**What you need to do**
Give back exactly the lines of the material below, starting with the line with "FeCo4Pd3 (No. 6)" and going on through the line with "TiCr2 (Fd-3m), Na".

**Data supplied**

YRh3P (No. 107), Pt_{Rh} defect (12-fold site), 1 in 15 by TM → density of states within about 0.4 eV of the Fermi level 0.571 states/eV per atom
Ir2Zn2Ga (No. 127), neutral V_{Zn} defect, 30-atom cell by r2SCAN+SOC → density of states within about 0.4 eV of the Fermi level 0.201 states/eV per atom
Ni8Ge (No. 139), Cu_{Ni} defect (next to 1 Ge and 11 Ni), 1 in 24 by r2SCAN+rVV10 → density of states within about 0.4 eV of the Fermi level 1.027 states/eV per atom, spin polarisation near the Fermi level -57.80 %, net spin moment of the cell 11.12 μB, largest spin moment on one atom 0.597 μB
AuIn2 (Fm-3m), Hg substituting for Au, 1 in 8 by HSE06 → density of states within about 0.4 eV of the Fermi level 0.288 states/eV per atom
WVS4 (No. 164), Se_{S} defect (site 1 of 4), 1 in 24 by r2SCAN+D3(BJ) → density of states within about 0.4 eV of the Fermi level 0.152 states/eV per atom, spin polarisation near the Fermi level -52.12 %, net spin moment of the cell 5.811 μB, largest spin moment on one atom 0.956 μB
Sc4IrPt2Zn (No. 166), La_{Sc} defect (8-fold site), 1 in 16 by r2SCAN+SOC → density of states within about 0.4 eV of the Fermi level 0.516 states/eV per atom
pentatantalum trisilicide (Ta5Si3) (No. 69), Co_{Si} defect (site 1 of 3), 1 in 12 by MS-PBEl → density of states within about 0.4 eV of the Fermi level 0.407 states/eV per atom
Ag2Sn2SiGeSe8 (No. 5) by LDA → density of states within about 0.4 eV of the Fermi level 0.354 states/eV per atom
La4RhO7 (No. 12), neutral La_{i} defect, 36-atom cell by r²SCAN → density of states within about 0.4 eV of the Fermi level 0.001 states/eV per atom
Sc10Ge4N3 (No. 139), neutral V_{Ge} defect (12-fold site), 34-atom cell by HSEsol → density of states within about 0.4 eV of the Fermi level 0.548 states/eV per atom
ScIr2Ga4 (No. 166), neutral V_{Ga} defect (11-fold site), 49-atom cell by HSE12s → density of states within about 0.4 eV of the Fermi level 0.356 states/eV per atom
FeCo4Pd3 (No. 6) by r²SCAN → density of states within about 0.4 eV of the Fermi level 0.818 states/eV per atom, spin polarisation near the Fermi level -68.13 %, largest spin moment on one atom 3.157 μB
Ta2Mn3Ge (P63/mmc), neutral Ta vacancy, 36-atom cell by r2SCAN+rVV10 → density of states within about 0.4 eV of the Fermi level 0.809 states/eV per atom, spin polarisation near the Fermi level 8.29 %, net spin moment of the cell 26.84 μB, largest spin moment on one atom 2.101 μB
TiCr2 (Fd-3m), Na substituting for Ti, 1 in 8 by BLYP → density of states within about 0.4 eV of the Fermi level 1.041 states/eV per atom
Mg4PdAg2 (No. 166), Hg_{Ag} defect, 1 in 8 by PBEsol → density of states within about 0.4 eV of the Fermi level 0.319 states/eV per atom
Sc4CNO2 (No. 139) by r²SCAN → density of states within about 0.4 eV of the Fermi level 0.197 states/eV per atom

**Answer space**
FeCo4Pd3 (No. 6) by r²SCAN → density of states within about 0.4 eV of the Fermi level 0.818 states/eV per atom, spin polarisation near the Fermi level -68.13 %, largest spin moment on one atom 3.157 μB
Ta2Mn3Ge (P63/mmc), neutral Ta vacancy, 36-atom cell by r2SCAN+rVV10 → density of states within about 0.4 eV of the Fermi level 0.809 states/eV per atom, spin polarisation near the Fermi level 8.29 %, net spin moment of the cell 26.84 μB, largest spin moment on one atom 2.101 μB
TiCr2 (Fd-3m), Na substituting for Ti, 1 in 8 by BLYP → density of states within about 0.4 eV of the Fermi level 1.041 states/eV per atom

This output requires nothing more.